> WHAT IS BEING ASKED
Each record that follows should be transcribed word for word.

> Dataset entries
Surrogate-model predictions for possibly hypothetical materials

1. ScRh/O-terminated diamond(100) contact: ML-r2SCAN specific interface energy γ_i -5.88 J/m²
2. MgEr on Si(111): ML-r2SCAN specific interface energy γ_i -0.52 J/m²
3. V3Ir/SiGe(110) contact: ML-r2SCAN specific interface energy γ_i 0.90 J/m²
4. HfH2/Ga2AsSb(110) contact: ML-r2SCAN specific interface energy γ_i 0.91 J/m²
5. Tl/4H-SiC(000-1) contact: ML-r2SCAN specific interface energy γ_i 2.22 J/m²
6. MoB/4H-SiC(0001) contact: ML-r2SCAN specific interface energy γ_i 2.42 J/m²
7. ErBi/ZnSe(001) contact: ML-r2SCAN specific interface energy γ_i -0.72 J/m²
8. LaOs2 on SiGe(110): ML-r2SCAN specific interface energy γ_i -0.89 J/m²
9. Sc5Si3/Si(100) contact, with segregated Al: ML-r2SCAN specific interface energy γ_i 0.75 J/m²
10. HfGa2/H-terminated diamond(100) contact: ML-r2SCAN specific interface energy γ_i 1.59 J/m²
11. WN/6H-SiC(000-1) contact: ML-r2SCAN specific interface energy γ_i -0.76 J/m²
12. ZrMo2 on GaSb(001): ML-r2SCAN specific interface energy γ_i 0.35 J/m²
13. Nb4N5/AlSb(001) contact: ML-r2SCAN specific interface energy γ_i 0.96 J/m²
14. Ca/Cd2SeTe(001) contact: ML-r2SCAN specific interface energy γ_i -4.37 J/m²
15. HfGa3/AlGaN2(0001) contact: ML-r2SCAN specific interface energy γ_i 0.84 J/m²
16. K on 6H-SiC(0001): ML-r2SCAN specific interface energy γ_i 2.22 J/m²
17. NiAs/O-terminated diamond(100) contact: ML-r2SCAN specific interface energy γ_i -0.81 J/m²
18. CaGe on F-terminated diamond(111): ML-r2SCAN specific interface energy γ_i -5.73 J/m²
19. TiH2 on GaAs(001): ML-r2SCAN specific interface energy γ_i 0.91 J/m²
20. La2Sn5/AlGaSb2(001) contact: ML-r2SCAN specific interface energy γ_i 0.00 J/m²
21. ErSi/β-Ga2O3(-201) contact: ML-r2SCAN specific interface energy γ_i -4.66 J/m²
22. ErGa2/BAs(110) contact: ML-r2SCAN specific interface energy γ_i 0.58 J/m²
23. Ru/Ga2AsP(001) contact: ML-r2SCAN specific interface energy γ_i 1.22 J/m²
24. MgIn/H-terminated diamond(100) contact: ML-r2SCAN specific interface energy γ_i 0.69 J/m²
25. Nb3Pt/GaN(10-10) contact: ML-r2SCAN specific interface energy γ_i 1.31 J/m²
26. Y2C/AlN(10-10) contact: ML-r2SCAN specific interface energy γ_i 1.07 J/m²
27. NiSb on Si(110), with segregated Sc: ML-r2SCAN specific interface energy γ_i 0.17 J/m²
28. MgCu2/3C-SiC(110) contact: ML-r2SCAN specific interface energy γ_i 2.16 J/m²
29. LuSi/BeTe(001) contact: ML-r2SCAN specific interface energy γ_i 0.07 J/m²
30. Al on O-terminated diamond(001): ML-r2SCAN specific interface energy γ_i -5.24 J/m²
31. CuSe2/Si(100) contact: ML-r2SCAN specific interface energy γ_i 0.02 J/m²
32. Mg/CdS(10-10) contact: ML-r2SCAN specific interface energy γ_i -1.60 J/m²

> WRITTEN RESPONSE
Surrogate-model predictions for possibly hypothetical materials

1. ScRh/O-terminated diamond(100) contact: ML-r2SCAN specific interface energy γ_i -5.88 J/m²
2. MgEr on Si(111): ML-r2SCAN specific interface energy γ_i -0.52 J/m²
3. V3Ir/SiGe(110) contact: ML-r2SCAN specific interface energy γ_i 0.90 J/m²
4. HfH2/Ga2AsSb(110) contact: ML-r2SCAN specific interface energy γ_i 0.91 J/m²
5. Tl/4H-SiC(000-1) contact: ML-r2SCAN specific interface energy γ_i 2.22 J/m²
6. MoB/4H-SiC(0001) contact: ML-r2SCAN specific interface energy γ_i 2.42 J/m²
7. ErBi/ZnSe(001) contact: ML-r2SCAN specific interface energy γ_i -0.72 J/m²
8. LaOs2 on SiGe(110): ML-r2SCAN specific interface energy γ_i -0.89 J/m²
9. Sc5Si3/Si(100) contact, with segregated Al: ML-r2SCAN specific interface energy γ_i 0.75 J/m²
10. HfGa2/H-terminated diamond(100) contact: ML-r2SCAN specific interface energy γ_i 1.59 J/m²
11. WN/6H-SiC(000-1) contact: ML-r2SCAN specific interface energy γ_i -0.76 J/m²
12. ZrMo2 on GaSb(001): ML-r2SCAN specific interface energy γ_i 0.35 J/m²
13. Nb4N5/AlSb(001) contact: ML-r2SCAN specific interface energy γ_i 0.96 J/m²
14. Ca/Cd2SeTe(001) contact: ML-r2SCAN specific interface energy γ_i -4.37 J/m²
15. HfGa3/AlGaN2(0001) contact: ML-r2SCAN specific interface energy γ_i 0.84 J/m²
16. K on 6H-SiC(0001): ML-r2SCAN specific interface energy γ_i 2.22 J/m²
17. NiAs/O-terminated diamond(100) contact: ML-r2SCAN specific interface energy γ_i -0.81 J/m²
18. CaGe on F-terminated diamond(111): ML-r2SCAN specific interface energy γ_i -5.73 J/m²
19. TiH2 on GaAs(001): ML-r2SCAN specific interface energy γ_i 0.91 J/m²
20. La2Sn5/AlGaSb2(001) contact: ML-r2SCAN specific interface energy γ_i 0.00 J/m²
21. ErSi/β-Ga2O3(-201) contact: ML-r2SCAN specific interface energy γ_i -4.66 J/m²
22. ErGa2/BAs(110) contact: ML-r2SCAN specific interface energy γ_i 0.58 J/m²
23. Ru/Ga2AsP(001) contact: ML-r2SCAN specific interface energy γ_i 1.22 J/m²
24. MgIn/H-terminated diamond(100) contact: ML-r2SCAN specific interface energy γ_i 0.69 J/m²
25. Nb3Pt/GaN(10-10) contact: ML-r2SCAN specific interface energy γ_i 1.31 J/m²
26. Y2C/AlN(10-10) contact: ML-r2SCAN specific interface energy γ_i 1.07 J/m²
27. NiSb on Si(110), with segregated Sc: ML-r2SCAN specific interface energy γ_i 0.17 J/m²
28. MgCu2/3C-SiC(110) contact: ML-r2SCAN specific interface energy γ_i 2.16 J/m²
29. LuSi/BeTe(001) contact: ML-r2SCAN specific interface energy γ_i 0.07 J/m²
30. Al on O-terminated diamond(001): ML-r2SCAN specific interface energy γ_i -5.24 J/m²
31. CuSe2/Si(100) contact: ML-r2SCAN specific interface energy γ_i 0.02 J/m²
32. Mg/CdS(10-10) contact: ML-r2SCAN specific interface energy γ_i -1.60 J/m²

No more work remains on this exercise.